Action item — Exact reproduction of the following data is required.

Available data —
╭──
{"compound": "C1 N1 Ta1 V1", "space_group": "Imm2", "method": "GGA-PBEsol", "remark": "without LO-TO splitting", "highest-frequency Γ mode without LO–TO splitting [cm-1]": 658}
{"compound": "B1 Hf1 Ru3", "space_group": "Pm-3m", "method": "r²SCAN", "remark": "without LO-TO splitting", "highest-frequency Γ mode without LO–TO splitting [cm-1]": 638}
{"compound": "delafossite PtCoO2", "system": "+2.4% (0001) biaxial strain", "observed": "unstrained PtCoO2 (delafossite, R-3m): highest zone-centre phonon 728 cm⁻¹ (A1g, highest of Raman-active modes only, Raman scattering)", "method": "GGA-PBEsol", "remark": "without LO-TO splitting", "highest-frequency Γ mode without LO–TO splitting [cm-1]": 708}
{"compound": "chalcopyrite CuBSe2", "space_group": "I-42d", "system": "+3% uniaxial strain along [110]", "method": "GGA-PBEsol", "remark": "without LO-TO splitting", "highest-frequency Γ mode without LO–TO splitting [cm-1]": 587}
╰──
Answer to this problem —
{"compound": "C1 N1 Ta1 V1", "space_group": "Imm2", "method": "GGA-PBEsol", "remark": "without LO-TO splitting", "highest-frequency Γ mode without LO–TO splitting [cm-1]": 658}
{"compound": "B1 Hf1 Ru3", "space_group": "Pm-3m", "method": "r²SCAN", "remark": "without LO-TO splitting", "highest-frequency Γ mode without LO–TO splitting [cm-1]": 638}
{"compound": "delafossite PtCoO2", "system": "+2.4% (0001) biaxial strain", "observed": "unstrained PtCoO2 (delafossite, R-3m): highest zone-centre phonon 728 cm⁻¹ (A1g, highest of Raman-active modes only, Raman scattering)", "method": "GGA-PBEsol", "remark": "without LO-TO splitting", "highest-frequency Γ mode without LO–TO splitting [cm-1]": 708}
{"compound": "chalcopyrite CuBSe2", "space_group": "I-42d", "system": "+3% uniaxial strain along [110]", "method": "GGA-PBEsol", "remark": "without LO-TO splitting", "highest-frequency Γ mode without LO–TO splitting [cm-1]": 587}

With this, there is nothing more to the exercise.